Exercise directions - Lines in the entries below where the word "lies" shows up should each be copied.

(Collected data entries)
First-principles data

the gas-phase abstraction Si2H6 + H → SiH3SiH2 + H2; r2SCAN-D4//ωB97X-D3(BJ) (remark: the same calculation in ωB97M-V missed its lab check on activation energies); activation enthalpy ΔH‡ at 298 K for the doublet pathway from isolated reactants: -13.4 kJ/mol
the gas-phase reaction GaMe2(NHEt) → GaMe2(NH2) + C2H4; PBE0-D3(BJ) (remark: not checked against measurements; a lower saddle may have been missed); enthalpy of activation at 298 K (one step): 278.9 kJ/mol; molar entropy of activation for one step at 298 K and 1 bar: 4 J/(mol K)
gas-phase reaction Bi(OtBu)3 + NH3 → Bi(NH2)(OtBu)2 + tBuOH; ωB97M-V//PBE0-D3(BJ) (remark: not checked against measurements; the barrier from the reactants' complex may be much higher); enthalpy of activation, ΔH‡, at T = 298 K for a single step, with separated reactants as the zero of enthalpy: 63.6 kJ/mol; Gibbs free energy of activation at 298 K and 1 bar (one step, relative to separated reactants): 114 kJ/mol; Gibbs free energy of activation at 500 K and 1 bar (one step, relative to separated reactants): 148 kJ/mol; Gibbs free energy of activation at 700 K and 1 bar (one step, relative to separated reactants): 181 kJ/mol
gas-phase insertion pathway from SiH₂I₂ + SiCl₂ to SiH₂ISiCl₂I; r2SCAN-D4//ωB97X-D3(BJ) (remark: the same calculation in ωB97M-V missed its lab check on activation energies); enthalpy barrier at 298 K with respect to the free reactants on the singlet potential energy surface: 9.7 kJ/mol
the gas-phase ligand exchange SiH2I2 + Zn(C2H5)2 → SiHI2CH2CH3 + ZnH(C2H5); ωB97M-V//ωB97X-D3(BJ) (remark: not checked against measurements); enthalpy barrier at 298 K with respect to the free reactants on the singlet potential energy surface: 113.5 kJ/mol
the gas-phase reaction IrHCl2 → IrCl + HCl; ωB97M-V//PBE0-D3(BJ) in PySCF (remark: not checked against measurements; the saddle lies below the separated products); enthalpy of activation at 298 K (one step): 120.0 kJ/mol
gas-phase reaction Al(CH2CHCH2)I2 → AlHI2 + CH2CCH2; CCSD(T)//PBE0-D3(BJ) (remark: the same calculation in ωB97M-V missed its lab check on main-group barriers); activation enthalpy at 298 K (one step): 188.3 kJ/mol
gas-phase reaction Si(CH3)2(N(CH3)2)2 + Si(OCH3)(OSiH3)3 → Si(CH3)2(OCH3)(N(CH3)2) + Si(OSiH3)3(N(CH3)2), second reactant: a molecular model of a methoxy group; surface modeled: silica; ωB97M-V//ωB97X-D3(BJ) (remark: not checked against measurements; part of the path wasn't followed, so the barrier may be higher); enthalpy barrier at 298 K with respect to the free reactants on the singlet potential energy surface: 62.1 kJ/mol
the gas-phase oxidative addition Ru(PhEt) + H2O → RuH(PhEt)(OH), PhEt: ethylbenzene; r2SCAN-D4//ωB97X-D3(BJ) (ωB97X-V for some structures) (remark: the same calculation in ωB97M-V missed its lab check on activation energies); enthalpy barrier at 298 K with respect to the free reactants on the singlet potential energy surface: -10.3 kJ/mol
the gas-phase silylation In(CH3)3 + SiHCl3 → In(SiCl3)(CH3)2 + CH4; CCSD(T)//ωB97X-D3(BJ) (remark: not checked against measurements; its basis overbinds saddles with such heavy atoms, so the barrier is probably too low); enthalpy barrier at 298 K with respect to the free reactants on the singlet potential energy surface: 131.3 kJ/mol
gas-phase reaction Al(N(CH3)2)2Br → AlH(N(CH3)2)Br + CH3NCH2; rev-vdW-DF2//PBE0-D3(BJ) (remark: the same calculation in ωB97M-V missed its lab check on main-group barriers); activation enthalpy at 298 K (one step): 152.6 kJ/mol
the gas-phase reaction GeMe3(NHtBu) → GeMe3(NH2) + Me2C=CH2; CCSD(T)//PBE0-D3(BJ) (remark: not checked against measurements); enthalpy of activation at 298 K (one step): 277.4 kJ/mol
gas-phase reaction CaEt2 → CaHEt + C2H4; ωB97M-V//PBE0-D3(BJ) (remark: not checked against measurements; the saddle lies below the separated products); enthalpy of activation at 298 K (one step): 73.6 kJ/mol; one-step Gibbs energy of the transition state relative to the reactants at 298 K and 1 bar: 74 kJ/mol; one-step Gibbs energy of the transition state relative to the reactants at 500 K and 1 bar: 74 kJ/mol; one-step Gibbs energy of the transition state relative to the reactants at 700 K and 1 bar: 74 kJ/mol
gas-phase oxidative addition Ir(MeCp) + NH3 → IrH(MeCp)(NH2); ωB97M-V//ωB97X-D3(BJ) (remark: this method missed its lab check on activation energies; strong spin-orbit coupling is left out); activation enthalpy at 298 K relative to the separated reactants on the triplet surface: -67.1 kJ/mol
gas-phase reaction GeMe3(OMe) → GeHMe3 + HCHO; ωB97M(2)//PBE0-D3(BJ) (remark: not checked against measurements); enthalpy of activation at 298 K (one step): 272.3 kJ/mol
the gas-phase reaction WCl5 + Si(OOH)(OSiH3)3 → W(OOSi(OSiH3)3)Cl4 + HCl, second reactant: a molecular model of a hydroperoxide; surface modeled: silica; ωB97M-V//ωB97X-D3(BJ) (remark: not checked against measurements; strong spin-orbit coupling is left out); activation enthalpy ΔH‡ at 298 K for the doublet pathway from isolated reactants: 3.7 kJ/mol
the gas-phase reaction PH2(OH) → PH + H2O; r2SCAN-D4//PBE0-D3(BJ) (remark: not checked against measurements; the products need a change of spin); enthalpy of activation at 298 K (one step): 260.6 kJ/mol
the gas-phase ligand exchange Ru(CH3)Cp(CO)2 + SiH2Cl2 → RuCpCl(CO)2 + SiH2ClCH3; ωB97M-V//ωB97X-D3(BJ) (remark: not checked against measurements; part of the path wasn't followed, so the barrier may be higher); enthalpy barrier at 298 K with respect to the free reactants on the singlet potential energy surface: 124.9 kJ/mol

Solution -
the gas-phase reaction IrHCl2 → IrCl + HCl; ωB97M-V//PBE0-D3(BJ) in PySCF (remark: not checked against measurements; the saddle lies below the separated products); enthalpy of activation at 298 K (one step): 120.0 kJ/mol
gas-phase reaction CaEt2 → CaHEt + C2H4; ωB97M-V//PBE0-D3(BJ) (remark: not checked against measurements; the saddle lies below the separated products); enthalpy of activation at 298 K (one step): 73.6 kJ/mol; one-step Gibbs energy of the transition state relative to the reactants at 298 K and 1 bar: 74 kJ/mol; one-step Gibbs energy of the transition state relative to the reactants at 500 K and 1 bar: 74 kJ/mol; one-step Gibbs energy of the transition state relative to the reactants at 700 K and 1 bar: 74 kJ/mol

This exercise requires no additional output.